* **Work to complete**: For the data below, restate word for word only the lines from the line containing "ML-DFT-r2SCAN run on Ag3AlGeS5" through the line containing "ML-r2SCAN with HSE06 band", both ends included.

[Items from a dataset]
= = = = = = =

ML estimates for materials that may not exist (not calculations).

ML-DFT-r2SCAN run on Co–Nb–P metallic glass (76 at.% Co, 12 at.% Nb and 12 at.% P) (remark: a learned potential made the glass; the modulus is about 15% above a fully relaxed glass's) finished: Young's modulus of elasticity = 164 GPa
ML-DFT-r2SCAN run on Ag3AlGeS5 (#82) finished: ε_∞ (r2SCAN) = 6.3
ML-r2SCAN+rVV10 run on amorphous germanium zirconium titanium tantalum oxide (Zr/(Ge+Zr+Ti+Ta) = 0.11, Ti/(Ge+Zr+Ti+Ta) = 0.08, Ta/(Ge+Zr+Ti+Ta) = 0.05) (remark: a learned potential made the glass) finished: ρ = 4.0 g/cc
ML-DFT-r2SCAN run on BaZn2Hf2O7 (#139), at 300 K finished: lattice thermal conductivity without isotope scattering = 3 W/(m K)
an ML model of the study of adsorption in HSE06 (starting from r2SCAN's structures) run on BaNb2VC5 (P212121), (001) surface finished: HSE06-calculated hydrogen adsorption energy ΔE_H = -0.6 eV
ML-DFT-HSE06 run on a-Ge–Si–Se–S (23 at.% Ge, 25 at.% Si, 32 at.% Se and 20 at.% S) (remark: a learned potential made the glass) finished: predicted E_gap (excl. tail states) = 2.3 eV
ML-DFT-r2SCAN run on LaTi2AlSb2PdAu2 (#139) finished: predicted electronic band gap = 0.0 eV
ML-DFT-r2SCAN run on a-SnNbOx (Sn:Nb = 58:42) (remark: a learned potential made the glass) finished: dielectric constant κ (static) = 17
ML-HSE06 + SOC run on Hg0.5Zn0.3125Mg0.1875S/In0.4375Ga0.5625As on GaAs0.75P0.25(001) (remark: this method failed a lab check) finished: valence band offset (Hg0.5Zn0.3125Mg0.1875S relative to In0.4375Ga0.5625As) = -1.3 eV
ML-r2SCAN+rVV10 run on Ba3LaAsSe3 (#217) finished: predicted electronic band gap = 1.3 eV
ML-r2SCAN with hybrid band edges run on a-In0.9P0.1O1.6/1L WSe2 (remark: a learned potential made the glass; this method failed a lab check) finished: conduction band offset (In0.9P0.1O1.6 relative to WSe2) = -1.4 eV
ML-DFT-r2SCAN run on HfAgGa (#187) finished: predicted electronic band gap = 0.0 eV
ML-r2SCAN with HSE06 band edges run on CaSc2TiO6 (#146), La_Ca defect, in the growth that favours it most (remark: further charges may be stable) finished: formation energy (E_F = E_g/2) = -0.8 eV
ML-DFT-r2SCAN run on a-Al-Si-Ba-O-N (cation ratio Al:Si:Ba = 45:39:16, N/(N+O) = 0.5) (remark: a learned potential made the glass) finished: dielectric constant κ (static) = 10
ML-r2SCAN with HSE06's shift run on amorphous Ta36Al31Si22Zr11 oxide (remark: a learned potential made the glass; this method failed a lab check) finished: predicted Tauc optical gap = 5.0 eV
ML-r2SCAN+rVV10 run on MgIn4Hg3P4Se4 (#148), (01-12) slab finished: ionization potential (IP) = 5.6 eV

= = = = = = =

* **Answer**:
ML-DFT-r2SCAN run on Ag3AlGeS5 (#82) finished: ε_∞ (r2SCAN) = 6.3
ML-r2SCAN+rVV10 run on amorphous germanium zirconium titanium tantalum oxide (Zr/(Ge+Zr+Ti+Ta) = 0.11, Ti/(Ge+Zr+Ti+Ta) = 0.08, Ta/(Ge+Zr+Ti+Ta) = 0.05) (remark: a learned potential made the glass) finished: ρ = 4.0 g/cc
ML-DFT-r2SCAN run on BaZn2Hf2O7 (#139), at 300 K finished: lattice thermal conductivity without isotope scattering = 3 W/(m K)
an ML model of the study of adsorption in HSE06 (starting from r2SCAN's structures) run on BaNb2VC5 (P212121), (001) surface finished: HSE06-calculated hydrogen adsorption energy ΔE_H = -0.6 eV
ML-DFT-HSE06 run on a-Ge–Si–Se–S (23 at.% Ge, 25 at.% Si, 32 at.% Se and 20 at.% S) (remark: a learned potential made the glass) finished: predicted E_gap (excl. tail states) = 2.3 eV
ML-DFT-r2SCAN run on LaTi2AlSb2PdAu2 (#139) finished: predicted electronic band gap = 0.0 eV
ML-DFT-r2SCAN run on a-SnNbOx (Sn:Nb = 58:42) (remark: a learned potential made the glass) finished: dielectric constant κ (static) = 17
ML-HSE06 + SOC run on Hg0.5Zn0.3125Mg0.1875S/In0.4375Ga0.5625As on GaAs0.75P0.25(001) (remark: this method failed a lab check) finished: valence band offset (Hg0.5Zn0.3125Mg0.1875S relative to In0.4375Ga0.5625As) = -1.3 eV
ML-r2SCAN+rVV10 run on Ba3LaAsSe3 (#217) finished: predicted electronic band gap = 1.3 eV
ML-r2SCAN with hybrid band edges run on a-In0.9P0.1O1.6/1L WSe2 (remark: a learned potential made the glass; this method failed a lab check) finished: conduction band offset (In0.9P0.1O1.6 relative to WSe2) = -1.4 eV
ML-DFT-r2SCAN run on HfAgGa (#187) finished: predicted electronic band gap = 0.0 eV
ML-r2SCAN with HSE06 band edges run on CaSc2TiO6 (#146), La_Ca defect, in the growth that favours it most (remark: further charges may be stable) finished: formation energy (E_F = E_g/2) = -0.8 eV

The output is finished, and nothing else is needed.